Which lines belong in the answer? Exactly those from the line containing "TiGeO₄ in Cmmm, +1.5%" through the last line of the records below, repeated as written.
━━━━━ Input material
DFT (r2SCAN) predicts that F on O's site next to interstitial N in monoclinic HfO2 (P21/c) (charge 0, on the O site with 3 Hf at 2.04 to 2.14 Å) has a Q_O (Bader, single atom at r = 3.0 Å from the defect centre) of -1.36 e, a Q_O (Bader, single atom at r = 3.1 Å from the defect centre) of -1.28 e, a Q_O (Bader, single atom at r = 3.2 Å from the defect centre) of -1.28 e, a Q_Hf (Bader, single atom at r = 3.6 Å from the defect centre) of 2.65 e, a mean Bader charge on 2 O atoms at 3.8 Å from the defect centre of -1.33 e and a Q_O (Bader, single atom at r = 4.2 Å from the defect centre) of -1.28 e. r2SCAN on r2SCAN+rVV10 geometries predicts that a surface O atom (bonded to Si, and to Si of the adsorbate; 0.1 Å above the adsorbate-free surface's top heavy atom) beside the adsorbed product of the step O-Si(SiCl3)Cl2* + H → O-Si(SiCl3)Cl* + HCl (earlier: Si2Cl6 binds at O-H and loses Cl as HCl; SiCl3 = trichlorosilyl) on low-cristobalite SiO<sub>2</sub> (101) facet terminated by single silanols at 4.9/nm² (coverage 0.61 per nm²) (remark: the product may have lower forms) has a Bader charge on O in the ground state of -1.62 e and a final-state Bader charge of O, including the core-hole charge of -0.93 e. r2SCAN on r2SCAN+rVV10 geometries predicts that a surface O atom (bonded to Al, and to B of the adsorbate; 0.3 Å above the adsorbate-free surface's top heavy atom) beside reacted BCl3 (split into BCl2 (on O) and Cl (on Al)) on a-Al<sub>2</sub>O<sub>3</sub> with F coverage of 7.2 nm⁻² (coverage 0.90 per nm²) (remark: one small patch, and a learned potential made the glass; the surface is metastable, as it has a lower form; other products may be lower) has a Bader charge on O in the ground state of -1.60 e and a final-state Bader charge of O, including the core-hole charge of -0.90 e. r2SCAN on r2SCAN+rVV10 geometries predicts that a surface O atom (bonded to H and 2 Zn; accepting an H bond from O, donating an H bond to S; 0.7 Å below the adsorbate-free surface's top heavy atom) beside reacted H2S (split into SH (on Zn) and H (on O)) on amorphous InGaZnO<sub>4</sub> surface at a coverage of 6.9 OH per nm² (coverage 0.86 per nm²) (remark: one small patch, and a learned potential made the glass; the surface is metastable, as it has a lower form; other products may be lower) has a Bader charge on O in the ground state of -1.34 e and a final-state Bader charge of O, including the core-hole charge of -0.86 e. DFT (r2SCAN) gives fluorine incorporated on the oxygen sublattice adjacent to a vacancy on the oxygen sublattice in baddeleyite (zirconium(IV) oxide) (charge +1, on the O site with 4 Zr at 2.15 to 2.27 Å and the O site with 3 Zr at 2.05 to 2.16 Å) a Q_O (Bader, single atom at r = 3.6 Å from the defect centre) of -1.34 e, a Q_Zr (Bader, single atom at r = 3.6 Å from the defect centre) of 2.67 e, a mean Bader charge on 2 O atoms at 3.9 Å from the defect centre of -1.34 e and a Q_O (Bader, single atom at r = 4.6 Å from the defect centre) of -1.35 e.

{"compound": "Pd2SnP", "space_group": "Pnma, no. 62", "method": "PBEsol", "N(E) within ~0.4 eV of EF [states/eV per atom]": 0.291}
{"compound": "Zr3Pd2NiAl3", "space_group": "P-62m, no. 189", "method": "PBEsol", "N(E) within ~0.4 eV of EF [states/eV per atom]": 0.549}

Calculated properties

chalcopyrite-type ZnSnSb₂, +0.75% biaxial strain in the (110) plane; GAM; E_strain: 0.715 meV/atom; mean in-plane stress (negative in compression): 0.517 GPa
V2S5 in P21/m, +1% biaxial strain in the (001) plane; rVV10; E_strain: 1.048 meV/atom; mean in-plane stress (negative in compression): 0.818 GPa
TiGeO₄ in Cmmm, +1.5% uniaxial strain along [001]; BLYP; E_strain: 2.521 meV/atom; uniaxial stress (+ tensile, − compressive): 5.032 GPa
YSc₂InN₄ in I4̄m2, -2.4% biaxial strain in the (001) plane, other dimensions held; MACE-MPA-0 (machine-learned potential); E_strain: 21.52 meV/atom; mean in-plane stress (negative in compression): -11.95 GPa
━━━━━━━━━━
*Answer box*
TiGeO₄ in Cmmm, +1.5% uniaxial strain along [001]; BLYP; E_strain: 2.521 meV/atom; uniaxial stress (+ tensile, − compressive): 5.032 GPa
YSc₂InN₄ in I4̄m2, -2.4% biaxial strain in the (001) plane, other dimensions held; MACE-MPA-0 (machine-learned potential); E_strain: 21.52 meV/atom; mean in-plane stress (negative in compression): -11.95 GPa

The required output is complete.